THE TASK
Give back exactly the stretch of data below from the line holding "beta-Ga2O3, C2/m, As" through the line holding "maximum 2.41 eV", both ends included, and leave the remaining lines out.

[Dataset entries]

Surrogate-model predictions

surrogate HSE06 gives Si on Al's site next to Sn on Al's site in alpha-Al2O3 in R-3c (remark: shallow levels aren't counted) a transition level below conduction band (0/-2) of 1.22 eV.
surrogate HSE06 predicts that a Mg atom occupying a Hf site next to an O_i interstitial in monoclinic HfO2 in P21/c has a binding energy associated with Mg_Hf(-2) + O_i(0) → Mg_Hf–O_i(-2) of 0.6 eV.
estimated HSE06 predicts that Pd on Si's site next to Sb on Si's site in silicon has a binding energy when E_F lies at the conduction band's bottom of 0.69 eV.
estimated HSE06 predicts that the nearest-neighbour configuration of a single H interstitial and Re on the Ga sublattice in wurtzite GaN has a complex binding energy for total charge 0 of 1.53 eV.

---

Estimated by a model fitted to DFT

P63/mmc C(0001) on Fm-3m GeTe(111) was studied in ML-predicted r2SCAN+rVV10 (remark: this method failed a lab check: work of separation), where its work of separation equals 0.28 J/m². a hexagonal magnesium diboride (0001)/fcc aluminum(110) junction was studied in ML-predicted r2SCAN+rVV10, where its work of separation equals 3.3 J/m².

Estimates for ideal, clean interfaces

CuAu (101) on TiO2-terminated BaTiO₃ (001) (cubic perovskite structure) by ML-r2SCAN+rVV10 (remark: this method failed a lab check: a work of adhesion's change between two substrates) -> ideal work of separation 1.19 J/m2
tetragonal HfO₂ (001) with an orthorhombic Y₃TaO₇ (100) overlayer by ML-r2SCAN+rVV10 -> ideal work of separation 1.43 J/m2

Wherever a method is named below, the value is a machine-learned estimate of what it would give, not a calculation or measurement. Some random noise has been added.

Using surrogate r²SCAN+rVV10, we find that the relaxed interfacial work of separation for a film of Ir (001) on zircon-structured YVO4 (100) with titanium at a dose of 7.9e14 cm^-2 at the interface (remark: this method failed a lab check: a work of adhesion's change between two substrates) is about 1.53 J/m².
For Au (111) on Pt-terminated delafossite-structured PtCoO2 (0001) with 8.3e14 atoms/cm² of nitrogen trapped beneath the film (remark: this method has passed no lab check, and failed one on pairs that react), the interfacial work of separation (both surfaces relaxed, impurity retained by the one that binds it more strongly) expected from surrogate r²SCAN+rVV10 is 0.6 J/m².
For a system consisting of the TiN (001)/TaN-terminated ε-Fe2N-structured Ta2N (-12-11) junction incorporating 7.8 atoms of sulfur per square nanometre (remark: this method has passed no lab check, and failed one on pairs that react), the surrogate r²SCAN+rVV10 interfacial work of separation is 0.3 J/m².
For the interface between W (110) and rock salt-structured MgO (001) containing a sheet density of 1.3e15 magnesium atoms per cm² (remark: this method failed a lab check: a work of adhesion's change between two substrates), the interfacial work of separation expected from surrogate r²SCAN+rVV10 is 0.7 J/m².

--

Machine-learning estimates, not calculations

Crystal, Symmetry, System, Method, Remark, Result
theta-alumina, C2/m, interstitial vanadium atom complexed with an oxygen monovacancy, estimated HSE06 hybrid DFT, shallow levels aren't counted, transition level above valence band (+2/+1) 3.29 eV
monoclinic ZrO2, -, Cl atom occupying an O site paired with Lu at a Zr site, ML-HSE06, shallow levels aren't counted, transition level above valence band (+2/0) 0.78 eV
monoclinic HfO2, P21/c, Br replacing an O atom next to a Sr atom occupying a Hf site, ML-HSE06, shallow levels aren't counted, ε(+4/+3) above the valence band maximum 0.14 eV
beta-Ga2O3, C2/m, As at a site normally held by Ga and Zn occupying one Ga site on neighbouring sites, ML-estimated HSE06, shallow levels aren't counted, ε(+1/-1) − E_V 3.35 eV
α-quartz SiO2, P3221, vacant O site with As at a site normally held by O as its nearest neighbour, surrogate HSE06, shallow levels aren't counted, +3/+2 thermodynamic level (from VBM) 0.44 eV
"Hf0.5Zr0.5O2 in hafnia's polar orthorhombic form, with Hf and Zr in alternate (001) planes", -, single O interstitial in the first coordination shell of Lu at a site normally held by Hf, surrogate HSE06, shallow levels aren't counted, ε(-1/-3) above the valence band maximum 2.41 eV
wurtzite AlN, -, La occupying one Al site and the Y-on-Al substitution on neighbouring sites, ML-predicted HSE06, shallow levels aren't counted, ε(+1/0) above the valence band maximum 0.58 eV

EXPECTED OUTPUT
beta-Ga2O3, C2/m, As at a site normally held by Ga and Zn occupying one Ga site on neighbouring sites, ML-estimated HSE06, shallow levels aren't counted, ε(+1/-1) − E_V 3.35 eV
α-quartz SiO2, P3221, vacant O site with As at a site normally held by O as its nearest neighbour, surrogate HSE06, shallow levels aren't counted, +3/+2 thermodynamic level (from VBM) 0.44 eV
"Hf0.5Zr0.5O2 in hafnia's polar orthorhombic form, with Hf and Zr in alternate (001) planes", -, single O interstitial in the first coordination shell of Lu at a site normally held by Hf, surrogate HSE06, shallow levels aren't counted, ε(-1/-3) above the valence band maximum 2.41 eV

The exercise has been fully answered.